-- TASK BRIEF --
Repeat only the lines below from the one containing "facet, Zn-terminated, with" through the one containing "First-principles data", inclusive, exactly as written.

-- RECORDED DATA --
*** Block opens ***
{"formula": "ordered Hf0.5Zr0.5O2", "sg": "#7", "case": "Hf-site Ga (Ga_Hf), an ordered alloy", "xc": "PBE0", "remark": "some electrons of Ga_Hf(-3) may be the host's own; the host may rearrange around Ga_Hf(-3)", "transition level ε(−/3−) measured from the VBM [eV]": 5.69}
{"formula": "Zn2SnO4", "sg": "#65", "case": "(110) facet, Zn-terminated, with O beneath", "xc": "r2SCAN meta-GGA", "outward relaxation of surface Zn atoms relative to the slab center [Å]": -0.37}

First-principles data

With r²SCAN, we obtain for orthorhombic lanthanum selenite (space group Pnma, orthorhombic) a highest polar longitudinal frequency of 862 cm-1. With r²SCAN, we obtain for monoclinic KTlO (space group C2/m, monoclinic) a highest polar longitudinal frequency of 446 cm-1. Calculations on monoclinic TaVO4 (space group P21/c, monoclinic) with r²SCAN+U and HSE06 yield a highest polar longitudinal frequency of 817 cm-1. Calculations on monoclinic LaY15O24 (space group C2, monoclinic) with r²SCAN yield a highest polar longitudinal frequency of 616 cm-1. With r²SCAN and r²SCAN+rVV10, we obtain for monoclinic Ge4SiS6 (space group Cc, monoclinic) a highest polar longitudinal frequency of 557 cm-1. With r²SCAN, we obtain for tetragonal BaMgO2 (space group P4/nmm, tetragonal) a highest polar longitudinal frequency of 582 cm-1. Calculations on monoclinic InGeF7 (space group P21, monoclinic) with r²SCAN yield a highest polar longitudinal frequency of 724 cm-1. With r²SCAN and r²SCAN+rVV10, we obtain for cubic Au3VSe4 (space group P-43m, cubic) a highest polar longitudinal frequency of 283 cm-1. With r²SCAN+U and HSE06, we obtain for tetragonal ZnMnWO6 (space group P42nm, tetragonal) a highest polar longitudinal frequency of 870 cm-1. With r²SCAN, we obtain for CaTi2O5 (space group Pbam) a highest polar longitudinal frequency of 833 cm-1. With r²SCAN, we obtain for orthorhombic MgScGaO4 (space group Imma, orthorhombic) a highest polar longitudinal frequency of 742 cm-1. Calculations on monoclinic Cu2CdGeSe3S (space group Cm, monoclinic) with r²SCAN yield a highest polar longitudinal frequency of 349 cm-1. Calculations on rhombohedral Co2PdRhO6 (space group R3, rhombohedral) with r²SCAN+U and HSE06 yield a highest polar longitudinal frequency of 638 cm-1. Calculations on monoclinic CsC4O3SF9 (space group P21, monoclinic) with r²SCAN and r²SCAN+rVV10 yield a highest polar longitudinal frequency of 1338 cm-1. With r²SCAN, we obtain for trigonal ScGaTeO6 (space group P-31c, trigonal) a highest polar longitudinal frequency of 761 cm-1. With PBEsol+U, we obtain for tetragonal CuNiRhF6 (space group P42nm, tetragonal) a highest polar longitudinal frequency of 549 cm-1. Calculations on hexagonal KZnAs (space group P-6m2, hexagonal) with r²SCAN and r²SCAN+rVV10 yield a highest polar longitudinal frequency of 274 cm-1. Calculations on trigonal Ag2Sc2HfS6 (space group P-31m, trigonal) with r²SCAN yield a highest polar longitudinal frequency of 365 cm-1. Calculations on orthorhombic ScSbO4 (space group Cmmm, orthorhombic) with r²SCAN yield a highest polar longitudinal frequency of 837 cm-1. Calculations on monoclinic Ba2SrMoO6 (space group C2/m, monoclinic) with r²SCAN yield a highest polar longitudinal frequency of 701 cm-1. With r²SCAN and r²SCAN+rVV10, we obtain for orthorhombic Bi4Se3S3 (space group Pmc21, orthorhombic) a highest polar longitudinal frequency of 280 cm-1. With r²SCAN, we obtain for YSc3(BO3)4 (space group P-1) a highest polar longitudinal frequency of 1382 cm-1. Calculations on orthorhombic Ba3BP3O12 (space group Ibca, orthorhombic) with r²SCAN yield a highest polar longitudinal frequency of 1191 cm-1. Calculations on orthorhombic lithium antimonate (space group Pnna, orthorhombic) with r²SCAN yield a highest polar longitudinal frequency of 792 cm-1.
*** Block closes ***
-- WRITTEN RESPONSE --
{"formula": "Zn2SnO4", "sg": "#65", "case": "(110) facet, Zn-terminated, with O beneath", "xc": "r2SCAN meta-GGA", "outward relaxation of surface Zn atoms relative to the slab center [Å]": -0.37}

First-principles data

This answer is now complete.